Can you retype every record below exactly as written?

Entries provided.

[Start of section]

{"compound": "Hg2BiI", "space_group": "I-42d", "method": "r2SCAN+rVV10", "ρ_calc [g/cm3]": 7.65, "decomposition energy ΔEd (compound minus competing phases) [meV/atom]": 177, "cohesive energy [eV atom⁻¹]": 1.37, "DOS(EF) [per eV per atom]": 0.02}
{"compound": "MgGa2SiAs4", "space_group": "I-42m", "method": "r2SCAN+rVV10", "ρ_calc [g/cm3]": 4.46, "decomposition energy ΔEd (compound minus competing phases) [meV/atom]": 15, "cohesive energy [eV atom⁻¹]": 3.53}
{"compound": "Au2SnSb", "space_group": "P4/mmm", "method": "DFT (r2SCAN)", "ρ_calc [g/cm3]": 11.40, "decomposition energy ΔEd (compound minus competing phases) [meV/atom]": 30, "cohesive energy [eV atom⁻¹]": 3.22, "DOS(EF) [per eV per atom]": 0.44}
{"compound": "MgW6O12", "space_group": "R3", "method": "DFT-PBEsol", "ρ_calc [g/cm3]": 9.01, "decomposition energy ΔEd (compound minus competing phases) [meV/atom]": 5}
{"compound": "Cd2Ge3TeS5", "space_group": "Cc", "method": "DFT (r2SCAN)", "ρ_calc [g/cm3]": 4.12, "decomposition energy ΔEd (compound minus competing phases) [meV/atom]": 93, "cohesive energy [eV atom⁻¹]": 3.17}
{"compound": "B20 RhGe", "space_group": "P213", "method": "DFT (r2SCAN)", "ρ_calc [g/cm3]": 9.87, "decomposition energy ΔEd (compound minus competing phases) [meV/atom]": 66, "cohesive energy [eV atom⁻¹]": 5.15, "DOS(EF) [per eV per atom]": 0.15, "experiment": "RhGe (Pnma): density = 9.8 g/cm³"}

[End of section]

Response box.
{"compound": "Hg2BiI", "space_group": "I-42d", "method": "r2SCAN+rVV10", "ρ_calc [g/cm3]": 7.65, "decomposition energy ΔEd (compound minus competing phases) [meV/atom]": 177, "cohesive energy [eV atom⁻¹]": 1.37, "DOS(EF) [per eV per atom]": 0.02}
{"compound": "MgGa2SiAs4", "space_group": "I-42m", "method": "r2SCAN+rVV10", "ρ_calc [g/cm3]": 4.46, "decomposition energy ΔEd (compound minus competing phases) [meV/atom]": 15, "cohesive energy [eV atom⁻¹]": 3.53}
{"compound": "Au2SnSb", "space_group": "P4/mmm", "method": "DFT (r2SCAN)", "ρ_calc [g/cm3]": 11.40, "decomposition energy ΔEd (compound minus competing phases) [meV/atom]": 30, "cohesive energy [eV atom⁻¹]": 3.22, "DOS(EF) [per eV per atom]": 0.44}
{"compound": "MgW6O12", "space_group": "R3", "method": "DFT-PBEsol", "ρ_calc [g/cm3]": 9.01, "decomposition energy ΔEd (compound minus competing phases) [meV/atom]": 5}
{"compound": "Cd2Ge3TeS5", "space_group": "Cc", "method": "DFT (r2SCAN)", "ρ_calc [g/cm3]": 4.12, "decomposition energy ΔEd (compound minus competing phases) [meV/atom]": 93, "cohesive energy [eV atom⁻¹]": 3.17}
{"compound": "B20 RhGe", "space_group": "P213", "method": "DFT (r2SCAN)", "ρ_calc [g/cm3]": 9.87, "decomposition energy ΔEd (compound minus competing phases) [meV/atom]": 66, "cohesive energy [eV atom⁻¹]": 5.15, "DOS(EF) [per eV per atom]": 0.15, "experiment": "RhGe (Pnma): density = 9.8 g/cm³"}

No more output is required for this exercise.